Give back exactly the lines of the data below, starting with the line that has "g/cm³ (powder) |" and going on through the line that has "2.479 Å | - |".

═════ Extracted material ═════

Simulation summary

| formula | symmetry | case | functional | result | experimental value |
|---|---|---|---|---|---|
| spinel In5AgS8 | - | - | PBEsol | unit-cell edge length a 10.80 Å; crystal density 4.941 g/cm³; average nearest-neighbour interatomic distance 2.510 Å; shortest S nearest-neighbour distance 2.462 Å; longest S bond length in the first coordination shell 2.674 Å | In5AgS8 (spinel, Fd-3m): density = 4.85 g/cm³ (directly measured, not X-ray) |
| Ti3Sr2BaO9 | P-3m1 | -2% (0001) biaxial strain | PBE | unit-cell edge length a 5.508 Å; lattice parameter c 6.960 Å; crystal density 5.449 g/cm³; average nearest-neighbour interatomic distance 2.125 Å; shortest O nearest-neighbour distance 1.965 Å; longest O bond length in the first coordination shell 1.972 Å | - |
| Sn2S2SeTe | P3m1 | - | PBE+D3(BJ) | unit-cell edge length a 3.790 Å; lattice parameter c 12.15 Å; crystal density 5.580 g/cm³; average nearest-neighbour interatomic distance 2.704 Å; shortest S nearest-neighbour distance 2.619 Å; longest S bond length in the first coordination shell 2.628 Å | - |
| Ge4SSe2Te | Pm | - | r2SCAN+rVV10 | unit-cell edge length a 4.581 Å; lattice parameter b 3.844 Å; lattice parameter c 11.00 Å; crystal density 5.212 g/cm³; average nearest-neighbour interatomic distance 2.527 Å; interaxial angle β in the conventional cell 90.64 deg | - |
| Ti3Co3GeSi2 | P-62m | -1.6% biaxial strain in the (0001) plane | PBE | unit-cell edge length a 5.953 Å; lattice parameter c 3.833 Å; crystal density 6.341 g/cm³; average nearest-neighbour interatomic distance 2.403 Å; shortest Ge nearest-neighbour distance 2.414 Å; longest Ge bond length in the first coordination shell 2.656 Å | - |
| rutile (TiO2) | - | -0.8% [001] uniaxial strain | PBE | unit-cell edge length a 4.659 Å; lattice parameter c 2.944 Å; crystal density 4.150 g/cm³; average nearest-neighbour interatomic distance 1.954 Å; shortest Ti nearest-neighbour distance 1.954 Å; longest Ti bond length in the first coordination shell 2.009 Å | unstrained TiO2 (rutile, P42/mnm): a = 4.58, c = 2.95 Å, density = 4.1 g/cm³ (powder) |
| Mn3Cd2MgTe6 | P4/mmm | at a pressure of 2 GPa | PBEsol | unit-cell edge length a 4.059 Å; lattice parameter c 17.39 Å; crystal density 6.835 g/cm³; average nearest-neighbour interatomic distance 2.861 Å; shortest Cd nearest-neighbour distance 2.871 Å; longest Cd bond length in the first coordination shell 2.954 Å | - |
| CoNi2Si6 | Immm | - | PBEsol | unit-cell edge length a 3.779 Å; lattice parameter b 5.350 Å; lattice parameter c 11.32 Å; crystal density 5.005 g/cm³; average nearest-neighbour interatomic distance 2.302 Å; shortest Si nearest-neighbour distance 2.295 Å | - |
| Sn3GeS4Se4 | P-3m1 | - | r2SCAN+D3(BJ) | unit-cell edge length a 3.686 Å; lattice parameter c 24.16 Å; crystal density 5.098 g/cm³; average nearest-neighbour interatomic distance 2.598 Å | - |
| Si2CGe | P3m1 | - | PBEsol | unit-cell edge length a 3.444 Å; lattice parameter c 17.64 Å; crystal density 3.872 g/cm³; average nearest-neighbour interatomic distance 2.050 Å; shortest Ge nearest-neighbour distance 2.262 Å; longest Ge bond length in the first coordination shell 2.382 Å | - |
| HgMgS2 | R3m | - | r2SCAN | unit-cell edge length a 4.107 Å; lattice parameter c 19.95 Å; crystal density 4.939 g/cm³; average nearest-neighbour interatomic distance 2.479 Å | - |
| NbO2 | C2/m | +1.2% (100) biaxial strain | r2SCAN | unit-cell edge length a 13.10 Å; lattice parameter b 3.913 Å; lattice parameter c 6.920 Å; crystal density 5.053 g/cm³; average nearest-neighbour interatomic distance 1.936 Å; shortest Nb nearest-neighbour distance 1.778 Å | unstrained NbO2 (I41/a): density = 5.9 g/cm³ (single crystal, 293 K) |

═════

# [Exercise solution]
| rutile (TiO2) | - | -0.8% [001] uniaxial strain | PBE | unit-cell edge length a 4.659 Å; lattice parameter c 2.944 Å; crystal density 4.150 g/cm³; average nearest-neighbour interatomic distance 1.954 Å; shortest Ti nearest-neighbour distance 1.954 Å; longest Ti bond length in the first coordination shell 2.009 Å | unstrained TiO2 (rutile, P42/mnm): a = 4.58, c = 2.95 Å, density = 4.1 g/cm³ (powder) |
| Mn3Cd2MgTe6 | P4/mmm | at a pressure of 2 GPa | PBEsol | unit-cell edge length a 4.059 Å; lattice parameter c 17.39 Å; crystal density 6.835 g/cm³; average nearest-neighbour interatomic distance 2.861 Å; shortest Cd nearest-neighbour distance 2.871 Å; longest Cd bond length in the first coordination shell 2.954 Å | - |
| CoNi2Si6 | Immm | - | PBEsol | unit-cell edge length a 3.779 Å; lattice parameter b 5.350 Å; lattice parameter c 11.32 Å; crystal density 5.005 g/cm³; average nearest-neighbour interatomic distance 2.302 Å; shortest Si nearest-neighbour distance 2.295 Å | - |
| Sn3GeS4Se4 | P-3m1 | - | r2SCAN+D3(BJ) | unit-cell edge length a 3.686 Å; lattice parameter c 24.16 Å; crystal density 5.098 g/cm³; average nearest-neighbour interatomic distance 2.598 Å | - |
| Si2CGe | P3m1 | - | PBEsol | unit-cell edge length a 3.444 Å; lattice parameter c 17.64 Å; crystal density 3.872 g/cm³; average nearest-neighbour interatomic distance 2.050 Å; shortest Ge nearest-neighbour distance 2.262 Å; longest Ge bond length in the first coordination shell 2.382 Å | - |
| HgMgS2 | R3m | - | r2SCAN | unit-cell edge length a 4.107 Å; lattice parameter c 19.95 Å; crystal density 4.939 g/cm³; average nearest-neighbour interatomic distance 2.479 Å | - |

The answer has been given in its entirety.